What is needed ▸ The required result is an exact copy of the lines beginning at the line that contains "remark: not checked" and ending at the last line of the material below.

Data for this task ▸
DFT results

## bare Ru(0001) slab, reaction TiCl4 → TiCl3* + Cl* at a full inhibitor layer of butanethiol (bound by BuSH → C4H9S* + ½ H2; 5.7 per nm²), less one molecule per cell,, lateral cell area 1.57 nm², under 10 Pa of gas
transition-state theory on rev-vdW-DF2//r2SCAN+rVV10 results
remark: not checked against measurements; each molecule is taken to wait as the bound ion; from a constrained structure, not a true saddle; the adsorbed precursor is ionized, so this holds only at about one per cell; the inhibitors move aside, over an unknown barrier; the product can fall back, so it assumes a further step that takes 1 s; the top may be a constrained point on the way into the layer; with estimated vibrations
log10(net TOF / s⁻¹) at 150 °C, without competing reactions: -5.3
log10(net TOF / s⁻¹) at 250 °C, without competing reactions: -6.7
log10(net TOF / s⁻¹) at 350 °C, without competing reactions: -7.6

## Si(100)-2×1:Cl, with a single Cl on every dimer atom, reaction HfCl4 → HfCl4 (which only trades Cl with the surface, and is left with no bond to it), lateral cell area 1.18 nm², under 10 Pa of gas
transition-state theory on r2SCAN+rVV10 results
remark: this method missed its lab check on sticking probabilities; a product has no bond to the surface, and might desorb; the product can fall back, so it assumes a further step that takes 1 s
log10(net TOF / s⁻¹) at 150 °C, without competing reactions: -9.4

Written solution ▸
remark: not checked against measurements; each molecule is taken to wait as the bound ion; from a constrained structure, not a true saddle; the adsorbed precursor is ionized, so this holds only at about one per cell; the inhibitors move aside, over an unknown barrier; the product can fall back, so it assumes a further step that takes 1 s; the top may be a constrained point on the way into the layer; with estimated vibrations
log10(net TOF / s⁻¹) at 150 °C, without competing reactions: -5.3
log10(net TOF / s⁻¹) at 250 °C, without competing reactions: -6.7
log10(net TOF / s⁻¹) at 350 °C, without competing reactions: -7.6

## Si(100)-2×1:Cl, with a single Cl on every dimer atom, reaction HfCl4 → HfCl4 (which only trades Cl with the surface, and is left with no bond to it), lateral cell area 1.18 nm², under 10 Pa of gas
transition-state theory on r2SCAN+rVV10 results
remark: this method missed its lab check on sticking probabilities; a product has no bond to the surface, and might desorb; the product can fall back, so it assumes a further step that takes 1 s
log10(net TOF / s⁻¹) at 150 °C, without competing reactions: -9.4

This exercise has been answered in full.